Exercise requirements: Set down the entries exactly. No line may differ from its source.

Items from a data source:
First-principles data

At the PBEsol+DMFT level, the (100) facet of tetragonal Mn-Co-Ni compound Mn2CoNi (space group I-4m2, tetragonal) (5.2 Å slab) shows a largest lasting moment of a d shell in the paramagnet of 3.596 μB and a largest instantaneous moment of a d shell of 3.736 μB.
According to PBEsol+DMFT, NbW4CrN6 (space group P-6m2) (remark: not the ground state) has a largest lasting moment of a d shell in the paramagnet of 4.283 μB and a largest instantaneous moment of a d shell of 4.375 μB.
At the PBEsol+DMFT level, the point defect V_{Sr} (q = 0) in tetragonal strontium copper oxide SrCu3O4 (space group P4/mmm, tetragonal) (supercell of 32 atoms) shows a largest lasting moment of a d shell in the paramagnet of 0.606 μB and a largest instantaneous moment of a d shell of 0.926 μB.
At the PBEsol+DMFT level, Sr3TaTi2O9 (space group P-3m1) shows a largest lasting moment of a d shell in the paramagnet of 0.166 μB and a largest instantaneous moment of a d shell of 1.247 μB.
At the PBEsol+DMFT level, Mo substituting for Ca in orthorhombic CaZrO3 (space group Pnma) (1 in 8) shows a largest lasting moment of a d shell in the paramagnet of 3.632 μB and a largest instantaneous moment of a d shell of 3.731 μB.
At the PBEsol+DMFT level, PtNi2CuRu4 (space group P4mm) shows a largest lasting moment of a d shell in the paramagnet of 0.279 μB, a largest instantaneous moment of a d shell of 1.595 μB and a mass enhancement of the quasiparticles of 1.326.
At the PBEsol+DMFT level, the point defect Ga_{Si} (next to 3 Ge, 3 Mo, 2 Si and 1 Ta) in monoclinic Mo3TaGe4Si4 (space group Pm, monoclinic) (25% Ga-doped) shows a largest lasting moment of a d shell in the paramagnet of 0.110 μB and a largest instantaneous moment of a d shell of 1.741 μB.
At the PBEsol+DMFT level, tetragonal vanadium palladium sulfide V4PdS8 (space group I-4m2, tetragonal) shows a largest lasting moment of a d shell in the paramagnet of 0.716 μB and a largest instantaneous moment of a d shell of 1.935 μB.
According to PBEsol+DMFT, cubic scandium vanadium fluoride ScVF6 (space group Fm-3m, cubic) has a largest lasting moment of a d shell in the paramagnet of 1.961 μB and a largest instantaneous moment of a d shell of 2.079 μB.
At the PBEsol+DMFT level, monoclinic V2AgNaO4F4 (space group P2/c, monoclinic) shows a largest lasting moment of a d shell in the paramagnet of 0.007 μB and a largest instantaneous moment of a d shell of 1.439 μB.
At the PBEsol+DMFT level, a neutral Si vacancy (next to 2 Hf, 4 Pt and 2 Si) in HfMoPt4Si6 (space group Pm) (24-atom cell) shows a largest lasting moment of a d shell in the paramagnet of 0.028 μB and a largest instantaneous moment of a d shell of 1.697 μB.
According to PBEsol+DMFT, the (101) facet of tetragonal cobalt silicide Co3Si (space group I4/mcm, tetragonal) (4.0 Å slab) has a largest lasting moment of a d shell in the paramagnet of 0.761 μB, a largest instantaneous moment of a d shell of 1.571 μB and a mass enhancement of the quasiparticles of 2.173.
According to PBEsol+DMFT, the point defect Sb_{Pt} in a sheet of manganese platinum oxide MnPt3O8 (on 1 of 9 sublattice sites) has a largest lasting moment of a d shell in the paramagnet of 3.493 μB and a largest instantaneous moment of a d shell of 3.630 μB.
At the PBEsol+DMFT level, the point defect Cu_{In} in hexagonal InYO3 (space group P63cm, hexagonal) (on 1 of 6 sublattice sites) shows a largest lasting moment of a d shell in the paramagnet of 0.027 μB and a largest instantaneous moment of a d shell of 0.830 μB.
At the PBEsol+DMFT level, trigonal barium titanium manganese oxide Ba3Ti2MnO9 (space group P-3m1, trigonal) shows a largest lasting moment of a d shell in the paramagnet of 2.945 μB and a largest instantaneous moment of a d shell of 3.155 μB.
According to PBEsol+DMFT, cubic cesium rubidium iron fluoride Cs2RbFeF6 (space group Fm-3m, cubic) has a largest lasting moment of a d shell in the paramagnet of 4.807 μB and a largest instantaneous moment of a d shell of 4.825 μB.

Solution to the exercise:
First-principles data

At the PBEsol+DMFT level, the (100) facet of tetragonal Mn-Co-Ni compound Mn2CoNi (space group I-4m2, tetragonal) (5.2 Å slab) shows a largest lasting moment of a d shell in the paramagnet of 3.596 μB and a largest instantaneous moment of a d shell of 3.736 μB.
According to PBEsol+DMFT, NbW4CrN6 (space group P-6m2) (remark: not the ground state) has a largest lasting moment of a d shell in the paramagnet of 4.283 μB and a largest instantaneous moment of a d shell of 4.375 μB.
At the PBEsol+DMFT level, the point defect V_{Sr} (q = 0) in tetragonal strontium copper oxide SrCu3O4 (space group P4/mmm, tetragonal) (supercell of 32 atoms) shows a largest lasting moment of a d shell in the paramagnet of 0.606 μB and a largest instantaneous moment of a d shell of 0.926 μB.
At the PBEsol+DMFT level, Sr3TaTi2O9 (space group P-3m1) shows a largest lasting moment of a d shell in the paramagnet of 0.166 μB and a largest instantaneous moment of a d shell of 1.247 μB.
At the PBEsol+DMFT level, Mo substituting for Ca in orthorhombic CaZrO3 (space group Pnma) (1 in 8) shows a largest lasting moment of a d shell in the paramagnet of 3.632 μB and a largest instantaneous moment of a d shell of 3.731 μB.
At the PBEsol+DMFT level, PtNi2CuRu4 (space group P4mm) shows a largest lasting moment of a d shell in the paramagnet of 0.279 μB, a largest instantaneous moment of a d shell of 1.595 μB and a mass enhancement of the quasiparticles of 1.326.
At the PBEsol+DMFT level, the point defect Ga_{Si} (next to 3 Ge, 3 Mo, 2 Si and 1 Ta) in monoclinic Mo3TaGe4Si4 (space group Pm, monoclinic) (25% Ga-doped) shows a largest lasting moment of a d shell in the paramagnet of 0.110 μB and a largest instantaneous moment of a d shell of 1.741 μB.
At the PBEsol+DMFT level, tetragonal vanadium palladium sulfide V4PdS8 (space group I-4m2, tetragonal) shows a largest lasting moment of a d shell in the paramagnet of 0.716 μB and a largest instantaneous moment of a d shell of 1.935 μB.
According to PBEsol+DMFT, cubic scandium vanadium fluoride ScVF6 (space group Fm-3m, cubic) has a largest lasting moment of a d shell in the paramagnet of 1.961 μB and a largest instantaneous moment of a d shell of 2.079 μB.
At the PBEsol+DMFT level, monoclinic V2AgNaO4F4 (space group P2/c, monoclinic) shows a largest lasting moment of a d shell in the paramagnet of 0.007 μB and a largest instantaneous moment of a d shell of 1.439 μB.
At the PBEsol+DMFT level, a neutral Si vacancy (next to 2 Hf, 4 Pt and 2 Si) in HfMoPt4Si6 (space group Pm) (24-atom cell) shows a largest lasting moment of a d shell in the paramagnet of 0.028 μB and a largest instantaneous moment of a d shell of 1.697 μB.
According to PBEsol+DMFT, the (101) facet of tetragonal cobalt silicide Co3Si (space group I4/mcm, tetragonal) (4.0 Å slab) has a largest lasting moment of a d shell in the paramagnet of 0.761 μB, a largest instantaneous moment of a d shell of 1.571 μB and a mass enhancement of the quasiparticles of 2.173.
According to PBEsol+DMFT, the point defect Sb_{Pt} in a sheet of manganese platinum oxide MnPt3O8 (on 1 of 9 sublattice sites) has a largest lasting moment of a d shell in the paramagnet of 3.493 μB and a largest instantaneous moment of a d shell of 3.630 μB.
At the PBEsol+DMFT level, the point defect Cu_{In} in hexagonal InYO3 (space group P63cm, hexagonal) (on 1 of 6 sublattice sites) shows a largest lasting moment of a d shell in the paramagnet of 0.027 μB and a largest instantaneous moment of a d shell of 0.830 μB.
At the PBEsol+DMFT level, trigonal barium titanium manganese oxide Ba3Ti2MnO9 (space group P-3m1, trigonal) shows a largest lasting moment of a d shell in the paramagnet of 2.945 μB and a largest instantaneous moment of a d shell of 3.155 μB.
According to PBEsol+DMFT, cubic cesium rubidium iron fluoride Cs2RbFeF6 (space group Fm-3m, cubic) has a largest lasting moment of a d shell in the paramagnet of 4.807 μB and a largest instantaneous moment of a d shell of 4.825 μB.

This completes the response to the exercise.